Exercise goal: Gather the lines below that include the string "rhombohedral", copying each in full.
* * * *
Compound, Space group, Method, Lattice constant a [Å], Lattice constant c [Å]
rhombohedral ordered Sc₀.₇₅Al₀.₂₅N, "R-3m, rhombohedral", DFT (PBEsol), 3.100, 30.21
monoclinic La2Ni2I (P2/m), NM calculation by r2SCAN => calculated E_g 0.00 eV
rhombohedral Sr2Ir3Ga (R-3m) by r2SCAN => calculated E_g 0.00 eV
trigonal lithium zirconium nitride (P-3m1), start: r²SCAN by GW (G₀W₀@r2SCAN) => calculated E_g 2.92 eV
orthorhombic Mn2NiGe2 (Pmma) by r2SCAN => calculated E_g 0.00 eV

Calculated properties

Within r2SCAN, Cl substituting for Ti at the coincidence interface of C54 TiSi2(001) with Ru(0001) (one solute atom every 0.79 nm², ruthenium strained 2% and 1.4% to fit a 1:3 ratio of surface cells at 29.9° rotation, in the setting with a shortest and c longest) (remark: this method missed its lab check; an idealized interface, with no sites tried inside the Ru; the conductor would break within itself first) is found to have a Rice-Wang change in the work of separation per solute atom (negative if embrittling) (solute on the TiSi2 fracture surface) of -5.77 eV and a change in the work of separation per area (solute on the TiSi2 fracture surface) of -1.18 J/m².
Si substituting for Al at the Σ5 (310)[001] symmetric tilt grain boundary in NiAl with the CsCl structure (one impurity atom per 0.78 nm²) was studied in RPBE (remark: not checked against measurements), where its Rice-Wang change in the work of separation per solute atom (negative if embrittling) (solute at its most stable site on either fracture surface) equals -0.27 eV.
interstitial O at the Σ5 (310)[001] symmetric tilt grain boundary in fluorite NiSi<sub>2</sub> (one impurity atom per 0.92 nm²) was studied in RPBE (remark: not checked against measurements; the fracture surfaces are metastable; the cut leaves faces that lie above the crystal's plain ones), where its Rice-Wang change in the work of separation per solute atom (negative if embrittling) (solute at its most stable site on either fracture surface) equals -1.02 eV.
Within r2SCAN, Re impurity at the bcc-Mo Σ13(431)[-111] STGB (one impurity atom per 1.01 nm²) (remark: only its sign was checked against measurements) is found to have a Rice-Wang change in the work of separation per solute atom (negative if embrittling) (solute at its most stable site on either fracture surface) of 0.26 eV and a change in the work of separation per area (solute at its most stable site on either fracture surface) of 0.04 J/m².
N at the (10-13)[1-210] symmetric tilt grain boundary in hcp Ru (one solute atom per 0.67 nm²) was studied in RPBE (remark: only its sign in r2SCAN was checked against measurements), where its Rice-Wang change in the work of separation per solute atom (negative if embrittling) (solute at its most stable site on either fracture surface) equals -1.41 eV.
Within r2SCAN, substitutional Cl on the Co sublattice at the Σ5 (310)/[001] STGB in fluorite CoSi<sub>2</sub> (one impurity atom per 0.89 nm²) (remark: not checked against measurements; the host has moments that may be an artifact; the fracture surfaces are metastable) is found to have a Rice-Wang change in the work of separation per solute atom (negative if embrittling) (solute at its most stable site on either fracture surface) of -5.02 eV, a change in the work of separation per area (solute at its most stable site on either fracture surface) of -0.90 J/m² and a free-surface segregation energy from a substitutional site in bulk CoSi2 (negative if bound) (solute at its most stable site on either fracture surface) of -5.77 eV.
Within RPBE, chlorine on Al sites in the RuAl(110) / Si-terminated 3C-SiC(111) coincidence interface (areal solute density 1/1.64 nm⁻², commensurate 13:20 surface cells, θ = 16.1°, ε(SiC) = 0.8%, -1.3%) (remark: the same calculation in r2SCAN missed its lab check; an idealized interface, with no sites tried inside the SiC; includes a transfer of charge that parted faces wouldn't have) is found to have a Rice-Wang change in the work of separation per solute atom (negative if embrittling) (solute on the SiC fracture surface) of -2.16 eV.
an interstitial hydrogen atom at the commensurate interface between tetragonal MoSi<sub>2</sub>(110) and the N-terminated (0001) surface of WC-type TaN (areal solute density 1/0.71 nm⁻², commensurate 4:9 surface cells, θ = 0.1°, ε(TaN) = 2.8%, 2.5%) was studied in RPBE (remark: the same calculation in r2SCAN missed its lab check; an idealized interface, with no sites tried inside the TaN; the fracture surfaces are metastable), where its Rice-Wang change in the work of separation per solute atom (negative if embrittling) (solute on the MoSi2 fracture surface) equals -0.03 eV.
Within PBEsol, fluorine incorporated interstitially at the coincidence phase boundary between (001)-oriented TiSi<sub>2</sub> in the C54 structure and Ti-terminated, (111)-oriented TiN (solute coverage of one atom per 1.38 nm², surface unit cells matched 7:19, relative rotation 4.2°, -3.1% and -3.6% strain on TiN, a < b < c setting) (remark: the same calculation in r2SCAN missed its lab check; an idealized interface, with no sites tried inside the TiN; the host has moments that may be an artifact; the interface was relaxed in a higher electronic state; the conductor would break within itself first) is found to have a Rice-Wang change in the work of separation per solute atom (negative if embrittling) (solute on the TiN fracture surface) of -2.66 eV.
P at the Σ5 (310)[001] symmetric tilt grain boundary in fcc Cu (one solute atom per 0.81 nm²) was studied in PBEsol (remark: only its sign in r2SCAN was checked against measurements), where its Rice-Wang change in the work of separation per solute atom (negative if embrittling) (solute left where the cleavage finds it) equals -0.51 eV.
B solute at the Σ5(310)[001] STGB in fcc Rh (one impurity atom per 0.91 nm²) was studied in PBEsol (remark: only its sign in r2SCAN was checked against measurements), where its Rice-Wang change in the work of separation per solute atom (negative if embrittling) (solute at its most stable site on either fracture surface) equals 0.14 eV.
Within RPBE, Nb at the coincidence interface of Mo(110) with Ti-terminated TiN(111) (one solute atom per 0.98 nm², matched at 14:13 surface cells, rotated by 0.8°, TiN strained by 0.2% and -2.7%) (remark: the same calculation in r2SCAN missed its lab check; an idealized interface, with no sites tried inside the TiN) is found to have a Rice-Wang change in the work of separation per solute atom (negative if embrittling) (solute on the Mo fracture surface) of -0.23 eV.
fcc Ir Σ5 (001) twist grain boundary containing Mn (one impurity atom per 0.74 nm²) was studied in PBEsol (remark: only its sign in r2SCAN was checked against measurements), where its Rice-Wang change in the work of separation per solute atom (negative if embrittling) (solute at its most stable site on either fracture surface) equals 0.07 eV.
Within PBEsol, Cl substituting for Co at the coincidence interface of Si-terminated CoSi2(111) with Ru(0001) (one solute per 0.86 nm² of interface, lattice-matched at 7:13 surface cells with a 5.2° twist, mismatch strain of 2% and 2% taken up by Ru) (remark: the same calculation in r2SCAN missed its lab check; an idealized interface, with no sites tried inside the Ru; the conductor would break within itself first) is found to have a Rice-Wang change in the work of separation per solute atom (negative if embrittling) (solute on the CoSi2 fracture surface) of -2.67 eV.
Within RPBE, Si substituting for Cu at the coincidence interface of Al-terminated θ-CuAl2(001) with O-terminated α-quartz SiO2(0001) (one solute atom per 1.08 nm², matched at 3:5 surface cells, rotated by 15°, SiO2 strained by 3.5% and -0.4%) (remark: the same calculation in r2SCAN missed its lab check; an idealized interface, with no sites tried inside the SiO2; the partner has distorted; the conductor would break within itself first; the fracture surfaces are metastable; the bare oxygen-rich face may have a lower form) is found to have a Rice-Wang change in the work of separation per solute atom (negative if embrittling) (solute on the CuAl2 fracture surface) of 0.11 eV.
Within RPBE, Cl at the Mo(110)/TaN(0001) coincidence interface with Ta-terminated WC-type TaN (areal solute density 1/1.05 nm⁻², commensurate 15:14 surface cells, θ = 0.4°, ε(TaN) = 1.4%, -0.7%) (remark: the same calculation in r2SCAN missed its lab check; an idealized interface, with no sites tried inside the TaN) is found to have a Rice-Wang change in the work of separation per solute atom (negative if embrittling) (solute on the Mo fracture surface) of -5.51 eV.
Within RPBE, the Mn_Si substitutional defect at the (011) twin boundary in MnP-type NiSi (one impurity atom per 0.66 nm²) (remark: not checked against measurements) is found to have a Rice-Wang change in the work of separation per solute atom (negative if embrittling) (solute at its most stable site on either fracture surface) of -0.43 eV.
Within PBEsol, S substituting for Si at the coincidence interface of tetragonal MoSi2(110) with Si-terminated 3C-SiC(111) (one solute atom per 0.71 nm², matched at 4:9 surface cells, rotated by 0.1°, SiC strained by -2% and -2.3%) (remark: the same calculation in r2SCAN missed its lab check; an idealized interface, with no sites tried inside the SiC; includes a transfer of charge that parted faces wouldn't have) is found to have a Rice-Wang change in the work of separation per solute atom (negative if embrittling) (solute on the SiC fracture surface) of -1.14 eV.
Within RPBE, S segregated to the coincidence interface between Cu(001) and TiN(001) (areal solute density 1/0.83 nm⁻², commensurate 13:9 surface cells, θ = 33.7°, ε(TiN) = 1.5%, 1.5%) (remark: the same calculation in r2SCAN missed its lab check; an idealized interface, with no sites tried inside the TiN) is found to have a Rice-Wang change in the work of separation per solute atom (negative if embrittling) (solute on the TiN fracture surface) of -0.20 eV.
Within PBEsol, Cu at the Mo/β-Si<sub>3</sub>N<sub>4</sub> coincidence phase boundary, (110) plane of Mo against (0001) plane of β-Si<sub>3</sub>N<sub>4</sub> (areal solute density 1/1.05 nm⁻², commensurate 15:2 surface cells, θ = 19.5°, ε(Si<sub>3</sub>N<sub>4</sub>) = 3.6%, 1.5%) (remark: the same calculation in r2SCAN missed its lab check; an idealized interface, with no sites tried inside the Si3N4; the fracture surfaces are metastable) is found to have a Rice-Wang change in the work of separation per solute atom (negative if embrittling) (solute on the Mo fracture surface) of 0.37 eV.
interstitial O at the coincidence interface of tetragonal MoSi2(110) with two sheets of graphene (one solute atom per 0.71 nm², matched at 4:13 surface cells, rotated by 13.9°, graphene strained by 2.1% and 1.8%) was studied in r2SCAN+rVV10 (remark: the same calculation in r2SCAN missed its lab check; an idealized interface, with no sites tried inside the graphene), where its Rice-Wang change in the work of separation per solute atom (negative if embrittling) (solute on the graphene fracture surface) equals 4.18 eV and its change in the work of separation per area (solute on the graphene fracture surface) equals 0.95 J/m².
Within RPBE, an interstitial N atom at the Σ5 (310)[001] symmetric tilt boundary of L1₂ Al<sub>3</sub>Sc (one impurity atom per 1.06 nm²) (remark: not checked against measurements) is found to have a Rice-Wang change in the work of separation per solute atom (negative if embrittling) (solute left where the cleavage finds it) of 0.08 eV.
Within r2SCAN, N interstitial at the coincidence-site-lattice interface between RuAl(110) and Ta-terminated TaN(0001) with the WC structure (areal solute density 1/1.51 nm⁻², commensurate 6:10 surface cells, θ = 24.7°, ε(TaN) = 1.6%, -0.5%) (remark: this method missed its lab check; an idealized interface, with no sites tried inside the TaN; its electronic state is unsure; the host has moments that may be an artifact; the conductor would break within itself first) is found to have a Rice-Wang change in the work of separation per solute atom (negative if embrittling) (solute on the RuAl fracture surface) of 0.15 eV and a change in the work of separation per area (solute on the RuAl fracture surface) of 0.02 J/m².
interstitial carbon at the (211) twin boundary in C11b WSi<sub>2</sub> (one impurity atom per 0.85 nm²) was studied in PBEsol (remark: not checked against measurements), where its Rice-Wang change in the work of separation per solute atom (negative if embrittling) (solute left where the cleavage finds it) equals -0.69 eV.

Calculated properties

compound & symmetry & system & theory & remark & classical electron capture barrier at charge +1 from the configuration coordinate diagram [eV] & nonradiative electron capture barrier in the Marcus approximation, charge state +1 before capture [eV] \\
\hline
monoclinic HfO2 & P21/c & P on Hf's site, net spin 0 μB at charge +1 and 1 μB at charge 0, in a metastable form at charge 0 & DD-r2SCAN & one charge is never the lowest (negative U); from an extrapolated curve; such barriers missed their lab check, and real ones can be far lower & 0.02 & 0.02 \\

Task: estimate the N12-SX result for C5FeO5 (C2/c).
Answer: computed band gap 4.85 eV

Q: What does rVV10 give for C18H14O2Se2 (P-1) (+1.5% biaxial strain in the (010) plane, other dimensions held)?
A: The computed band gap is 0.68 eV.

Task: estimate the HSE06 result for Ti6Bi2O (C2/m).
Answer: computed band gap 0.00 eV

Q: What does HISS give for rhombohedral BiFeO3 (+2% (11-20) biaxial strain) (remark: doubtful: the k-points may have missed a band edge, or a crossing of bands)?
A: The computed band gap is 4.36 eV.

Q: What does HSE06 give for HfPt4Se7Te3 (P3m1) (on the lattice of HfSn4Se7Te3)?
* * * *
Solved problem:
rhombohedral ordered Sc₀.₇₅Al₀.₂₅N, "R-3m, rhombohedral", DFT (PBEsol), 3.100, 30.21
rhombohedral Sr2Ir3Ga (R-3m) by r2SCAN => calculated E_g 0.00 eV
Q: What does HISS give for rhombohedral BiFeO3 (+2% (11-20) biaxial strain) (remark: doubtful: the k-points may have missed a band edge, or a crossing of bands)?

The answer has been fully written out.